Aim of the exercise:
Start with the first line of the data and end with the line that holds "mean carrier speed"; write out each one exactly.

(Collected data)
========

crystal  space group  functional  E_f [eV per atom]
trigonal Fe6MoTi2  P3m1  DFT (r2SCAN)  -0.08
trigonal Zn3Li2P2H2  P-3m1  DFT (r2SCAN)  -0.40
orthorhombic Hf2Si3Bi2  Pmmn  r2SCAN+rVV10  -0.35
orthorhombic Ga3Ir2Fe6V  Imm2  r2SCAN+rVV10  -0.22
monoclinic Mo3HfO6  P2_1/c  DFT (r2SCAN)  -2.27
tetragonal Mn2CaAs2  I4/mmm  DFT (r2SCAN)  -0.83
Ti3VFe2C  Fd-3m  DFT (r2SCAN)  -0.39
Fe3TiO6  Cm  r2SCAN+U  -2.03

DFT results

Q: What does DFT (LDA) give for an intermetallic Ru5Ir4(100) slab [I4/mmm] (16.1 Å film) (remark: doubtful: it includes the strain energy of another functional's geometry)?
A: The γ_surf is 3.91 J m-2.

Task: estimate the DFT-HSE06 result for the (001) surface of ScVO3 [Pnma] (5.0 Å film).
Answer: calculated band-gap energy 2.50 eV

Q: What does HISS+SOC give for the (001) surface of Ba2PN3 [P-1] (18.8 Å film) (remark: doubtful: it includes the strain energy of another functional's geometry)?
A: The γ_surf is 0.88 J m-2.

Q: What does DFT-PBEsol give for an intermetallic La2Ni2Sn(100) slab [P4/mbm] (3.7 Å film)?
A: The average DOS within approximately ±0.2 eV of the Fermi level is 1.100 states/eV per atom.

Task: estimate the OFR2 result for an intermetallic Sr2ZnAl3(010) slab [Cm] (11.7 Å film) (remark: doubtful: it includes the strain energy of another functional's geometry).
Answer: γ_surf 0.92 J m-2

Task: estimate the PET-OMAD-S (machine-learned potential) result for an intermetallic TiRh2(100) slab [Cmmm] (7.6 Å film).
Answer: γ_surf 2.50 J m-2

Q: What does DFT-PBEsol give for intermetallic Ir7NiSn4 [C2/m]?
A: The average volume per atom is 15.6 Å^3/atom.

Q: What does DFT-PBEsol give for intermetallic Pt4NiCu4 [I4/mmm]?
A: The calculated band-gap energy is 0.00 eV.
Al2B2GaN5 in R3m, rhombohedral, R3m order with 12% unlike pairs
functional: HSEsol
calculated E_gap: 3.56 eV

CrO3Y in Pnma, orthorhombic, +1% biaxial strain in the (100) plane
functional: revTPSS
remark: not the ground state
net spin moment: 0.60 Bohr magnetons per atom

HfCrN2 in P-3m1
functional: GGA-PBE
density of states within about 0.2 eV of the Fermi energy: 0.289 states/eV per atom
mean carrier speed at the Fermi energy: 4.484 10⁵ m/s
spin polarisation of the electronic states near the Fermi level: 33.10 %
largest on-site spin moment: 2.163 μ_B

HfMoN2 in P-6m2, hexagonal
functional: r²SCAN+SOC
calculated E_gap: 0.00 eV

AsGa3P2 in P3m1, trigonal, at 4 GPa
functional: GW (G₀W₀@PBE)
calculated E_gap: 1.78 eV

CeO in Fm-3m, cubic, -1.5% biaxial strain in the (111) plane, other dimensions held
functional: GGA-PBEsol
mean nearest-neighbour distance: 2.432 Å
shortest O–neighbor distance in the first coordination shell: 2.432 Å
first-shell O bond distance (max.): 2.432 Å

CdCoO4Zn2 in Pm, monoclinic
functional: GGA-PBE
ΔE_f: -1.11 eV per atom

BN, 2D form, +1% biaxial strain in its plane
functional: HSE06@PBE
VBM depth below vacuum: 6.66 eV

========

Task output:
crystal  space group  functional  E_f [eV per atom]
trigonal Fe6MoTi2  P3m1  DFT (r2SCAN)  -0.08
trigonal Zn3Li2P2H2  P-3m1  DFT (r2SCAN)  -0.40
orthorhombic Hf2Si3Bi2  Pmmn  r2SCAN+rVV10  -0.35
orthorhombic Ga3Ir2Fe6V  Imm2  r2SCAN+rVV10  -0.22
monoclinic Mo3HfO6  P2_1/c  DFT (r2SCAN)  -2.27
tetragonal Mn2CaAs2  I4/mmm  DFT (r2SCAN)  -0.83
Ti3VFe2C  Fd-3m  DFT (r2SCAN)  -0.39
Fe3TiO6  Cm  r2SCAN+U  -2.03

DFT results

Q: What does DFT (LDA) give for an intermetallic Ru5Ir4(100) slab [I4/mmm] (16.1 Å film) (remark: doubtful: it includes the strain energy of another functional's geometry)?
A: The γ_surf is 3.91 J m-2.

Task: estimate the DFT-HSE06 result for the (001) surface of ScVO3 [Pnma] (5.0 Å film).
Answer: calculated band-gap energy 2.50 eV

Q: What does HISS+SOC give for the (001) surface of Ba2PN3 [P-1] (18.8 Å film) (remark: doubtful: it includes the strain energy of another functional's geometry)?
A: The γ_surf is 0.88 J m-2.

Q: What does DFT-PBEsol give for an intermetallic La2Ni2Sn(100) slab [P4/mbm] (3.7 Å film)?
A: The average DOS within approximately ±0.2 eV of the Fermi level is 1.100 states/eV per atom.

Task: estimate the OFR2 result for an intermetallic Sr2ZnAl3(010) slab [Cm] (11.7 Å film) (remark: doubtful: it includes the strain energy of another functional's geometry).
Answer: γ_surf 0.92 J m-2

Task: estimate the PET-OMAD-S (machine-learned potential) result for an intermetallic TiRh2(100) slab [Cmmm] (7.6 Å film).
Answer: γ_surf 2.50 J m-2

Q: What does DFT-PBEsol give for intermetallic Ir7NiSn4 [C2/m]?
A: The average volume per atom is 15.6 Å^3/atom.

Q: What does DFT-PBEsol give for intermetallic Pt4NiCu4 [I4/mmm]?
A: The calculated band-gap energy is 0.00 eV.
Al2B2GaN5 in R3m, rhombohedral, R3m order with 12% unlike pairs
functional: HSEsol
calculated E_gap: 3.56 eV

CrO3Y in Pnma, orthorhombic, +1% biaxial strain in the (100) plane
functional: revTPSS
remark: not the ground state
net spin moment: 0.60 Bohr magnetons per atom

HfCrN2 in P-3m1
functional: GGA-PBE
density of states within about 0.2 eV of the Fermi energy: 0.289 states/eV per atom
mean carrier speed at the Fermi energy: 4.484 10⁵ m/s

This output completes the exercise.